What you return must match the data exactly, line for line.

Source data:
<<<<
First-principles data

crystal; symmetry; case; method; volume [Å³/atom]
CHI3; P63; at 3 GPa; rVV10; 24.9
trigonal Al2Bi2Se5; P-3m1, #164; -; r²SCAN+rVV10; 24.5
>>>>
Exercise response:
First-principles data

crystal; symmetry; case; method; volume [Å³/atom]
CHI3; P63; at 3 GPa; rVV10; 24.9
trigonal Al2Bi2Se5; P-3m1, #164; -; r²SCAN+rVV10; 24.5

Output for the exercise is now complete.